= Exercise description =
Starting with the line that contains "Cs5SiP3 (Pnma, #62)", reproduce each line through the end of the listing below, with no other output.

• • •

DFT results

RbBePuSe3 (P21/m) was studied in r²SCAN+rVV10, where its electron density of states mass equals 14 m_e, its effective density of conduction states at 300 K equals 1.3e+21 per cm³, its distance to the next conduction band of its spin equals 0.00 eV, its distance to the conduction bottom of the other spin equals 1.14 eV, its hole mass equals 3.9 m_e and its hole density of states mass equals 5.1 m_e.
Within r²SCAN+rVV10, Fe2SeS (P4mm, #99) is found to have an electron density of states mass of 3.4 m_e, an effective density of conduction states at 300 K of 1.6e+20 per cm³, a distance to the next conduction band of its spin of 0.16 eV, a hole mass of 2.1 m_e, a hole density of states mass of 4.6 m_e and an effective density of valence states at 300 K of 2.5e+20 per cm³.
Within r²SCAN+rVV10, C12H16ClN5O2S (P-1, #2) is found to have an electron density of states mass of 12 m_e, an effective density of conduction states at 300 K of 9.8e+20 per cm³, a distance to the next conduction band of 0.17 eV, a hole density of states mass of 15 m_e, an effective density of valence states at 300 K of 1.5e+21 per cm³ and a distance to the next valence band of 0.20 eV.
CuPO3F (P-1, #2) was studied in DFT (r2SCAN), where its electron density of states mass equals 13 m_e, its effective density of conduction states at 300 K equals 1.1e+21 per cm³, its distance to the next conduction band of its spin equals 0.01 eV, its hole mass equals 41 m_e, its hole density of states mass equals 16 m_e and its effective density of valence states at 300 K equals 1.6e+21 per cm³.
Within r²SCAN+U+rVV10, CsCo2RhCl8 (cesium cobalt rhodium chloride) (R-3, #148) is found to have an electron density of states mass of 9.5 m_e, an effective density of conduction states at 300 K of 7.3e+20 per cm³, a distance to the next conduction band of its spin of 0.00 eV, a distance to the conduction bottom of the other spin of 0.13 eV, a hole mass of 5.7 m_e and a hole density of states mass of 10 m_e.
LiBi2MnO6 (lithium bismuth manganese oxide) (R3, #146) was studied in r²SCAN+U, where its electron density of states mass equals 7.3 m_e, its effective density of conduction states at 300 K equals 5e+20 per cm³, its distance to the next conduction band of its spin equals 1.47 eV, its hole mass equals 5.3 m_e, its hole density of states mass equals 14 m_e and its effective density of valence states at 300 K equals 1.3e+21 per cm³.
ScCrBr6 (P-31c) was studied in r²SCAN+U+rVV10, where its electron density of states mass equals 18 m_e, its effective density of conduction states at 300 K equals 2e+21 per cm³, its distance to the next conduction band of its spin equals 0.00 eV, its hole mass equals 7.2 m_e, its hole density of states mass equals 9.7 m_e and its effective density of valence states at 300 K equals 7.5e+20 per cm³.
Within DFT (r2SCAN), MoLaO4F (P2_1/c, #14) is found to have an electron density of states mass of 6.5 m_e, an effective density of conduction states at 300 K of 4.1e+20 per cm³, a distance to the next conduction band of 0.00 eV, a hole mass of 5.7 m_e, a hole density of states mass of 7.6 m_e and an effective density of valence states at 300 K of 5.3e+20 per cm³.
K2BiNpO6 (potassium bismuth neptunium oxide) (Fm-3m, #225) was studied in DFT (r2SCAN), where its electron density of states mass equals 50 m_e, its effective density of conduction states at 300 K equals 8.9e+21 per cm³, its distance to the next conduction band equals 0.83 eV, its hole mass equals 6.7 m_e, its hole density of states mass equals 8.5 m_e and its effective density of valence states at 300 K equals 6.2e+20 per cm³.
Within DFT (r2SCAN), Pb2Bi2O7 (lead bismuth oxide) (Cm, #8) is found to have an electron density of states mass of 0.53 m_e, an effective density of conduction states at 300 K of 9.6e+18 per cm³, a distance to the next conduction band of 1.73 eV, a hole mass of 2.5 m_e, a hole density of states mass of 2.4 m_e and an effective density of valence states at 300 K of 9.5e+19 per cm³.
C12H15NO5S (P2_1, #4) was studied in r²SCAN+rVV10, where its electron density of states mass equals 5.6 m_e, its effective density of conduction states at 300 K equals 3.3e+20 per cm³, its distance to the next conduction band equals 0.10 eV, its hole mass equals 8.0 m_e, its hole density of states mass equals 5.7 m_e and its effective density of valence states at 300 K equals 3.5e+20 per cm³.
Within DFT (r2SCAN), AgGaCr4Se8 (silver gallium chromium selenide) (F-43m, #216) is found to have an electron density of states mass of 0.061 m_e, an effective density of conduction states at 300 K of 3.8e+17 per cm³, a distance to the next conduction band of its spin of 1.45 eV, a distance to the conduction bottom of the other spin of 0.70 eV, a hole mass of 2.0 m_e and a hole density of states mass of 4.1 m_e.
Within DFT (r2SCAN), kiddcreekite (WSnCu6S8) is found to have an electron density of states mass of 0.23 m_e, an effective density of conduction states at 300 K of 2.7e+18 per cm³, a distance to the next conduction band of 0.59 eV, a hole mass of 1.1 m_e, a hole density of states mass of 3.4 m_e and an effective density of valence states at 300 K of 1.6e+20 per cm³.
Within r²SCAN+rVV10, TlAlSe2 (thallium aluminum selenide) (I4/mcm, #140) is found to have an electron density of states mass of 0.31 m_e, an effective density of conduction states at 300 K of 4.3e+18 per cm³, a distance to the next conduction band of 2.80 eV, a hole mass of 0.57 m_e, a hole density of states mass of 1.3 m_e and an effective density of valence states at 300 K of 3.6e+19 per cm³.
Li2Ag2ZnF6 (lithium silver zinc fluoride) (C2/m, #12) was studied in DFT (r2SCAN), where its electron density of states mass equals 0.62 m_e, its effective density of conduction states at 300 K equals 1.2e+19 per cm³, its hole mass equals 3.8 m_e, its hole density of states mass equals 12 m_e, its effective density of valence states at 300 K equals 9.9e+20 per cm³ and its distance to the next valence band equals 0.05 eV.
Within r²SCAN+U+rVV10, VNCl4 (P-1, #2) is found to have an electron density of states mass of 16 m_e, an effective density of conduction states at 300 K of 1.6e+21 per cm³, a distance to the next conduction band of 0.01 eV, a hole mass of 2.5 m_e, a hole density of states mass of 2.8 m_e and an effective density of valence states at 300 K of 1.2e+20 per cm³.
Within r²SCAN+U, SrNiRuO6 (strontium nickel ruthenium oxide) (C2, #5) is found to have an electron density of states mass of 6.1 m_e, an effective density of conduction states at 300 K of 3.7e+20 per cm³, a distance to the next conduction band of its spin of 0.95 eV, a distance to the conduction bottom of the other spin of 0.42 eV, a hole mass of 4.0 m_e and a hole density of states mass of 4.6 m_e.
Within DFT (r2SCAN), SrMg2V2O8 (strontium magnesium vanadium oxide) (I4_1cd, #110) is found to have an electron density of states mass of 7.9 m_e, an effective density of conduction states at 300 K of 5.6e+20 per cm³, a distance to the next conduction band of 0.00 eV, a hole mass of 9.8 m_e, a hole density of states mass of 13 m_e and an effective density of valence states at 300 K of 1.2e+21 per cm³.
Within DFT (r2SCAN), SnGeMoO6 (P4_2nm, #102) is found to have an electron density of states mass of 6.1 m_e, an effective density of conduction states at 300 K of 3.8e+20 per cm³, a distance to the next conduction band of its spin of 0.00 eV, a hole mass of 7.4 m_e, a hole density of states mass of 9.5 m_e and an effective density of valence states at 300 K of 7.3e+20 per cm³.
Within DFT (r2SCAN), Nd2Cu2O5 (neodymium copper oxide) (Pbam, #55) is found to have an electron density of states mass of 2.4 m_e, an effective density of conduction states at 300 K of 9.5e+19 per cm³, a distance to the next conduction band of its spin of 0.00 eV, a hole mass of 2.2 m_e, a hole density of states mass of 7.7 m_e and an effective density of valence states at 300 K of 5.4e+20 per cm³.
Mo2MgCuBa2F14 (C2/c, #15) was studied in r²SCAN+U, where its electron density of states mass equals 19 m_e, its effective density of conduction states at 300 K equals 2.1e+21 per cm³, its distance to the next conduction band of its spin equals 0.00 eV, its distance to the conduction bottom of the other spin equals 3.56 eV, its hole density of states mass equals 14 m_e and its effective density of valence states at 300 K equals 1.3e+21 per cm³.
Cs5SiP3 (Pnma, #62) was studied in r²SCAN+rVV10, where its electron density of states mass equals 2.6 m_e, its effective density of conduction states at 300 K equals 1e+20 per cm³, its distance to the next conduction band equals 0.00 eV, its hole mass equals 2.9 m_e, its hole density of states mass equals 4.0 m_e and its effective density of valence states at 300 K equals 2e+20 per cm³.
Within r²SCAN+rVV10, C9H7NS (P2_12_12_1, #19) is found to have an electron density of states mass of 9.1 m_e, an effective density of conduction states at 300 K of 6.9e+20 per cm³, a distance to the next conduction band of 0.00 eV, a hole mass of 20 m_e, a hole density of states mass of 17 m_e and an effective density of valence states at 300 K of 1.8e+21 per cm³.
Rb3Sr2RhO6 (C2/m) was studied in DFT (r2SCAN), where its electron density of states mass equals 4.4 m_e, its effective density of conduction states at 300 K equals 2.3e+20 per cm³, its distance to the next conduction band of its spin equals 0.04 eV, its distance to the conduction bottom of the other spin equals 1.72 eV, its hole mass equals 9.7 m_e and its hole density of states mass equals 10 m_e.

• • •

= Answer for this exercise =
Cs5SiP3 (Pnma, #62) was studied in r²SCAN+rVV10, where its electron density of states mass equals 2.6 m_e, its effective density of conduction states at 300 K equals 1e+20 per cm³, its distance to the next conduction band equals 0.00 eV, its hole mass equals 2.9 m_e, its hole density of states mass equals 4.0 m_e and its effective density of valence states at 300 K equals 2e+20 per cm³.
Within r²SCAN+rVV10, C9H7NS (P2_12_12_1, #19) is found to have an electron density of states mass of 9.1 m_e, an effective density of conduction states at 300 K of 6.9e+20 per cm³, a distance to the next conduction band of 0.00 eV, a hole mass of 20 m_e, a hole density of states mass of 17 m_e and an effective density of valence states at 300 K of 1.8e+21 per cm³.
Rb3Sr2RhO6 (C2/m) was studied in DFT (r2SCAN), where its electron density of states mass equals 4.4 m_e, its effective density of conduction states at 300 K equals 2.3e+20 per cm³, its distance to the next conduction band of its spin equals 0.04 eV, its distance to the conduction bottom of the other spin equals 1.72 eV, its hole mass equals 9.7 m_e and its hole density of states mass equals 10 m_e.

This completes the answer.